▶ **Exercise**:
The required output is the exact run of lines below that opens at the line with "When Pt₉Sc₁₀ (space" and closes at the line with "ML-r2SCAN+rVV10 gives ThSe3".

Source records:
[Start of Attachment]
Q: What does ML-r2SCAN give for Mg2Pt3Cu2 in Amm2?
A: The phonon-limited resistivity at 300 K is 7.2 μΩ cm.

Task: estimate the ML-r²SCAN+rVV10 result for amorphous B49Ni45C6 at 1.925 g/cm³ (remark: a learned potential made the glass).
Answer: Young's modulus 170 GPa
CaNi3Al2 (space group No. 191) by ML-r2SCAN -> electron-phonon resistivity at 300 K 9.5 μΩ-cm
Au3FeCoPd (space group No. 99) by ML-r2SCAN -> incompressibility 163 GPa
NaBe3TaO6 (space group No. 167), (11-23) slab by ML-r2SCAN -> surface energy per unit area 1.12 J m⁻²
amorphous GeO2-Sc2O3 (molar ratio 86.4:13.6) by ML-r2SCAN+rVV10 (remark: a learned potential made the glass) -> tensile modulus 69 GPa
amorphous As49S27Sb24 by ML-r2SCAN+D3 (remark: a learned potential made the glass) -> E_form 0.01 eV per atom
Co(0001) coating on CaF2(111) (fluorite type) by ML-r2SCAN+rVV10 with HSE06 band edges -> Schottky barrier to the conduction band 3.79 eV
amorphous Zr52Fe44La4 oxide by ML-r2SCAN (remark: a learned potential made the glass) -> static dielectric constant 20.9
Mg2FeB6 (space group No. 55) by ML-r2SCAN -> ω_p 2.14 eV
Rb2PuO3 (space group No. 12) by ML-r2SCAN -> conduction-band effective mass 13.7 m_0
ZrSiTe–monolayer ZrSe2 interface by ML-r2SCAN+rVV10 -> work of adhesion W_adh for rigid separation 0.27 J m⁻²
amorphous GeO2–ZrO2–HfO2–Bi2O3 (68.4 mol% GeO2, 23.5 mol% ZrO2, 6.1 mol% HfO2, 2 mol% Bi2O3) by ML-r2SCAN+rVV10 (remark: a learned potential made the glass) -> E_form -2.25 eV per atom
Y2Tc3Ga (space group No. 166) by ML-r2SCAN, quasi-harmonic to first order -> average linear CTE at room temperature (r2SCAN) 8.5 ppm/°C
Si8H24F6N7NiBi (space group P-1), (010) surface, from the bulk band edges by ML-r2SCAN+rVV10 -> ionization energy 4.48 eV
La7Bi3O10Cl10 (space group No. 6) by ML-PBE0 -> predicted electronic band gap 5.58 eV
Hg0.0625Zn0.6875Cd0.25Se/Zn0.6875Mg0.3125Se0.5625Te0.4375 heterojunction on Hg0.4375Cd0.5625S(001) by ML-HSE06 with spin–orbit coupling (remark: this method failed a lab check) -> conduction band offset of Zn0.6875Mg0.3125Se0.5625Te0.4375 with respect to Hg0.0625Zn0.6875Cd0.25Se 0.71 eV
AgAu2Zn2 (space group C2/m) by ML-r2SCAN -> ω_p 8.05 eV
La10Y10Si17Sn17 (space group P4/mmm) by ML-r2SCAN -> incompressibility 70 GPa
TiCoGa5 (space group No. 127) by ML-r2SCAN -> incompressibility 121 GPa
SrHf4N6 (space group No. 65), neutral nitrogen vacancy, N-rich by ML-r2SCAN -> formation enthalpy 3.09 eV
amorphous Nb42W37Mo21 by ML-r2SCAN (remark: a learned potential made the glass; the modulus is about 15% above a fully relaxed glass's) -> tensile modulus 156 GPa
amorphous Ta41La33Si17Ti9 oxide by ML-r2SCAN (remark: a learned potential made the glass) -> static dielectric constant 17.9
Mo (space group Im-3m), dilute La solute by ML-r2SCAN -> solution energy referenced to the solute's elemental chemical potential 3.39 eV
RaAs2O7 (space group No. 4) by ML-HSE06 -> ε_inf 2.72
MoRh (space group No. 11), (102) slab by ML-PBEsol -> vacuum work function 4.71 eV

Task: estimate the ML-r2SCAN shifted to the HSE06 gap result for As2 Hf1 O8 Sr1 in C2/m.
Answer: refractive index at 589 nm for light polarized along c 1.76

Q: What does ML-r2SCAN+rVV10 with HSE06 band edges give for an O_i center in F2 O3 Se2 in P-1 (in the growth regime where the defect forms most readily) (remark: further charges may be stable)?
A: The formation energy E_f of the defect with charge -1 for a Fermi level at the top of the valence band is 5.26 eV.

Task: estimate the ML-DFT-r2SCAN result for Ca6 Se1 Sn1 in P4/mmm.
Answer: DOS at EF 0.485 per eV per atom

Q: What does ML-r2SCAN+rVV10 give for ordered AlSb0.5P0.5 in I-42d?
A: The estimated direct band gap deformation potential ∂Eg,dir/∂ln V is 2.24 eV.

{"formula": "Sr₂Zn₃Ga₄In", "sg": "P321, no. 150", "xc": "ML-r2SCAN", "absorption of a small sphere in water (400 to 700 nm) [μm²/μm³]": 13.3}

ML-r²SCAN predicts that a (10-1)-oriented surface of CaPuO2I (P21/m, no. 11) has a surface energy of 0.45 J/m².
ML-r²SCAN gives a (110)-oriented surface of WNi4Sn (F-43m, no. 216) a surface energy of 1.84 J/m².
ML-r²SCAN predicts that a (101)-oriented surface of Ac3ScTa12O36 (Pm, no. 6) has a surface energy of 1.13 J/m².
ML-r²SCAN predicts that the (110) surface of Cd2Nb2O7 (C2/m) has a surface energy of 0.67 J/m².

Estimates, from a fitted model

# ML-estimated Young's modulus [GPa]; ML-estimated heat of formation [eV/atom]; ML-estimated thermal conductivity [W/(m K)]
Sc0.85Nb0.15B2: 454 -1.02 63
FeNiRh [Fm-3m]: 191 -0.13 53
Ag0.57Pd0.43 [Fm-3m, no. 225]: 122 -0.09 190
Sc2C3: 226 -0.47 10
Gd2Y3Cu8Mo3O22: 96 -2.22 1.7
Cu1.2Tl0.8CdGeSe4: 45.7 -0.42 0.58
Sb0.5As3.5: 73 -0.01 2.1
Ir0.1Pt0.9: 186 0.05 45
[End of Attachment]
[Start of Attachment]
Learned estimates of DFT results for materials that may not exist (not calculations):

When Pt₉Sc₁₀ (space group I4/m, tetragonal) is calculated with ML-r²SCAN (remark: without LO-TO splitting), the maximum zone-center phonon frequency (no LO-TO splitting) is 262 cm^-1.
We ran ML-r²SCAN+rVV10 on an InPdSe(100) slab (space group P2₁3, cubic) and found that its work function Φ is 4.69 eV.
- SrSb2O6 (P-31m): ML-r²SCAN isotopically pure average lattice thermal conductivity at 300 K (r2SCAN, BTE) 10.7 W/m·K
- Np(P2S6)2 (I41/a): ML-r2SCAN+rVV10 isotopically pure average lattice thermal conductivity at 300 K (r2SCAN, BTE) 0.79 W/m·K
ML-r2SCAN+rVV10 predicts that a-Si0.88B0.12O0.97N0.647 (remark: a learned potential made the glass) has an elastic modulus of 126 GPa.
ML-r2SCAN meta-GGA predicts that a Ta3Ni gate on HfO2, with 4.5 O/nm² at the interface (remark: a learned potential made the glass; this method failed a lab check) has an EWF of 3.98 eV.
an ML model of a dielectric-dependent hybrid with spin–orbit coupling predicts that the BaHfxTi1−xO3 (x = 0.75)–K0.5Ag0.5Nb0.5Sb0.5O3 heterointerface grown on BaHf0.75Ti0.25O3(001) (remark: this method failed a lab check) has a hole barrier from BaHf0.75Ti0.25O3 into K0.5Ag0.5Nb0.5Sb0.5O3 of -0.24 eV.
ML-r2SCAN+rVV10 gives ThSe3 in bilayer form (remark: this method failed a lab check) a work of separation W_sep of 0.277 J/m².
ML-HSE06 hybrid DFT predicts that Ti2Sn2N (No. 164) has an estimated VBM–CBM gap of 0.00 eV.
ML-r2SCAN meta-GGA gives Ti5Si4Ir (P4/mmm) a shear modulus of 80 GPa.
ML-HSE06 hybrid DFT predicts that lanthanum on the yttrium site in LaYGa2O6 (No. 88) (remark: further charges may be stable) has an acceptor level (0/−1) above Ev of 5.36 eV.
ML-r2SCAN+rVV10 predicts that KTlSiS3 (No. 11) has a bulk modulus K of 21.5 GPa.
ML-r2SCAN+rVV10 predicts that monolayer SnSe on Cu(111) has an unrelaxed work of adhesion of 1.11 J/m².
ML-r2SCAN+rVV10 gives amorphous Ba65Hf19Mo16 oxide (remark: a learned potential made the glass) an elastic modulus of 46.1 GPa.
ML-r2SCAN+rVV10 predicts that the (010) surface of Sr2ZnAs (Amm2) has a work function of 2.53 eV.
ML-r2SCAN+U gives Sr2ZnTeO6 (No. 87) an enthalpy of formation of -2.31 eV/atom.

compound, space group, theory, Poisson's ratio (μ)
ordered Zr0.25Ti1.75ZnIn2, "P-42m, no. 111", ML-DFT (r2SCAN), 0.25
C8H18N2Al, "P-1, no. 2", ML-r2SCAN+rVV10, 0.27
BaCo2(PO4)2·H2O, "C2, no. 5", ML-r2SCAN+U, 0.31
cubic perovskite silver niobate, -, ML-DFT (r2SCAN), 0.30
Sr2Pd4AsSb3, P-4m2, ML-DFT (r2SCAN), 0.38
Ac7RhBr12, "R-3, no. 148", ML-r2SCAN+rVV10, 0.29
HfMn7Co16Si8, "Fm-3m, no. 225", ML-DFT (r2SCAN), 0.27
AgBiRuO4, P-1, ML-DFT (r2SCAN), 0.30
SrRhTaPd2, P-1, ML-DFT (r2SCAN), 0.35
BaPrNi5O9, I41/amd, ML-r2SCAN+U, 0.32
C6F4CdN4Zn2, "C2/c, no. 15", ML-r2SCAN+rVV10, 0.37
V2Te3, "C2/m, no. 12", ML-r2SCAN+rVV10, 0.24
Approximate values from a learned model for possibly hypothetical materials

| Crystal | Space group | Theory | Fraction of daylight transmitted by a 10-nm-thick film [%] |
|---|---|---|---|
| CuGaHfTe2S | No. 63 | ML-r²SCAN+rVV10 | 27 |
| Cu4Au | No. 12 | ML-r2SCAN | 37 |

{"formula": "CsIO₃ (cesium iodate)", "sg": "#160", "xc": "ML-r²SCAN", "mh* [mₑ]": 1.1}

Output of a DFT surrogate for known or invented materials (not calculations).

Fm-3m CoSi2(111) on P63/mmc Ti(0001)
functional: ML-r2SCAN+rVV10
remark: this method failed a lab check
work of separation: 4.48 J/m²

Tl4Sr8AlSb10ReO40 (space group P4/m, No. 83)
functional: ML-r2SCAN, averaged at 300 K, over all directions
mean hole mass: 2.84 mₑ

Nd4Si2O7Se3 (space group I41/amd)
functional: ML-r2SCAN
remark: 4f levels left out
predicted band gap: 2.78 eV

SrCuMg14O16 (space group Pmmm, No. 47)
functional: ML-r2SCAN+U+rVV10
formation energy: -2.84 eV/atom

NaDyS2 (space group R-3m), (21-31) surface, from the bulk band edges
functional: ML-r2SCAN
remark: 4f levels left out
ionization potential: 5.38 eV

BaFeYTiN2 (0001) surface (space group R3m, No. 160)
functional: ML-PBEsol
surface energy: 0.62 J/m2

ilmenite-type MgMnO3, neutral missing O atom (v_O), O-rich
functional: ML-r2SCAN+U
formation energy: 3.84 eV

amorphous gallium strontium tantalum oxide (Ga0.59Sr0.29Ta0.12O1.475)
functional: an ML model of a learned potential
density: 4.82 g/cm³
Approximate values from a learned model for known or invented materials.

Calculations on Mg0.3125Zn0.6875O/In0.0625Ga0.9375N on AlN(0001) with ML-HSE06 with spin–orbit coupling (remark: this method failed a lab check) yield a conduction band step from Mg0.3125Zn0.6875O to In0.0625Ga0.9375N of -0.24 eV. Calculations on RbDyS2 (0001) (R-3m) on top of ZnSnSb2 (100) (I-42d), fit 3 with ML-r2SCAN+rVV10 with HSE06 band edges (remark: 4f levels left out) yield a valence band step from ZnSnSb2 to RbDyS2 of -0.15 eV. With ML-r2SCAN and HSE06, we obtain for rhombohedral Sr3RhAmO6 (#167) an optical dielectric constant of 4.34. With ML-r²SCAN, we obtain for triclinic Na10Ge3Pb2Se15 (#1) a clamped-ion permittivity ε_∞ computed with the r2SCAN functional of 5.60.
[End of Attachment]
[Start of Attachment]
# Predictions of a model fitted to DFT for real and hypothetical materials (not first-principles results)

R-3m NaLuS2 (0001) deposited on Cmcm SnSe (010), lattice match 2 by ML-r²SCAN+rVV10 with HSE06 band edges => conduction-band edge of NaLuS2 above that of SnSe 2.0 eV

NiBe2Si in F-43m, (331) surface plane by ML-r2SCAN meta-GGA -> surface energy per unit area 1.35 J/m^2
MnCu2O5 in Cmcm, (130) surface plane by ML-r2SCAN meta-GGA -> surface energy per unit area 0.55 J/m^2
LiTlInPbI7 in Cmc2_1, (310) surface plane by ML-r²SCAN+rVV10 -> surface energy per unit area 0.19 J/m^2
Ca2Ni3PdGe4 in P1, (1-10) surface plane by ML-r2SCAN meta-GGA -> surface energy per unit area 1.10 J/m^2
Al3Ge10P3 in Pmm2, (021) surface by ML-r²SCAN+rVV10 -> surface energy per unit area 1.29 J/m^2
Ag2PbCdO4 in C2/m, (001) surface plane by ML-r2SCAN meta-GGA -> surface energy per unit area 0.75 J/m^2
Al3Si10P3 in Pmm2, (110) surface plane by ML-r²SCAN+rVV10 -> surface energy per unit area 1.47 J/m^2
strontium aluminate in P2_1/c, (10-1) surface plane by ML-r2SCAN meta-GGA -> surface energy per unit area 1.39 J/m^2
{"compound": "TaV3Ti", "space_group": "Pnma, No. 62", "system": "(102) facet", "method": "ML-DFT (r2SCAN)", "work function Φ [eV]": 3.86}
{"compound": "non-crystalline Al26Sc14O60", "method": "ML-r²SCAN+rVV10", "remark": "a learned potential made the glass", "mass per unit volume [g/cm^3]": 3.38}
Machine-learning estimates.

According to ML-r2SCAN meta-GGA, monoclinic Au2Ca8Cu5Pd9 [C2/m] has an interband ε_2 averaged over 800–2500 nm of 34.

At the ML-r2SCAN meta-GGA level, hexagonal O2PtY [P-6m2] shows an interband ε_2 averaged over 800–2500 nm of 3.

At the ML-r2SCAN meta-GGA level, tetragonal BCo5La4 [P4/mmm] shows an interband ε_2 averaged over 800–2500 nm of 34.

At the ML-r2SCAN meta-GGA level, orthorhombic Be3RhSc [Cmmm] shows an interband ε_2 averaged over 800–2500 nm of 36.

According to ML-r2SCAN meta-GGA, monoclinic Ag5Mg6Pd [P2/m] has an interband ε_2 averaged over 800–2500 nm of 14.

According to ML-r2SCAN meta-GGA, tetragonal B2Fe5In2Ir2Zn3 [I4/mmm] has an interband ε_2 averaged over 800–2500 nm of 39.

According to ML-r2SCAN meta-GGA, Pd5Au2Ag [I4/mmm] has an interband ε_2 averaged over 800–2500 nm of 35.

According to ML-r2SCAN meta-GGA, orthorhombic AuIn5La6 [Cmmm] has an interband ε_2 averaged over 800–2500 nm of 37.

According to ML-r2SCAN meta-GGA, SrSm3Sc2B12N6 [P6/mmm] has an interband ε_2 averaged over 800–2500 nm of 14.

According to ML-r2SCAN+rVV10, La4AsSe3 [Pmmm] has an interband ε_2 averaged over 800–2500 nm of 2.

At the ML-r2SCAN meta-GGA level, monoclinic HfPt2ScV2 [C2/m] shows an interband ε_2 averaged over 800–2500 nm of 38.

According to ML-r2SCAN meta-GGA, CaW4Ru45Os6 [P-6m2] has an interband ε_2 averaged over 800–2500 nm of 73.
[End of Attachment]
▶ **Written answer**:
When Pt₉Sc₁₀ (space group I4/m, tetragonal) is calculated with ML-r²SCAN (remark: without LO-TO splitting), the maximum zone-center phonon frequency (no LO-TO splitting) is 262 cm^-1.
We ran ML-r²SCAN+rVV10 on an InPdSe(100) slab (space group P2₁3, cubic) and found that its work function Φ is 4.69 eV.
- SrSb2O6 (P-31m): ML-r²SCAN isotopically pure average lattice thermal conductivity at 300 K (r2SCAN, BTE) 10.7 W/m·K
- Np(P2S6)2 (I41/a): ML-r2SCAN+rVV10 isotopically pure average lattice thermal conductivity at 300 K (r2SCAN, BTE) 0.79 W/m·K
ML-r2SCAN+rVV10 predicts that a-Si0.88B0.12O0.97N0.647 (remark: a learned potential made the glass) has an elastic modulus of 126 GPa.
ML-r2SCAN meta-GGA predicts that a Ta3Ni gate on HfO2, with 4.5 O/nm² at the interface (remark: a learned potential made the glass; this method failed a lab check) has an EWF of 3.98 eV.
an ML model of a dielectric-dependent hybrid with spin–orbit coupling predicts that the BaHfxTi1−xO3 (x = 0.75)–K0.5Ag0.5Nb0.5Sb0.5O3 heterointerface grown on BaHf0.75Ti0.25O3(001) (remark: this method failed a lab check) has a hole barrier from BaHf0.75Ti0.25O3 into K0.5Ag0.5Nb0.5Sb0.5O3 of -0.24 eV.
ML-r2SCAN+rVV10 gives ThSe3 in bilayer form (remark: this method failed a lab check) a work of separation W_sep of 0.277 J/m².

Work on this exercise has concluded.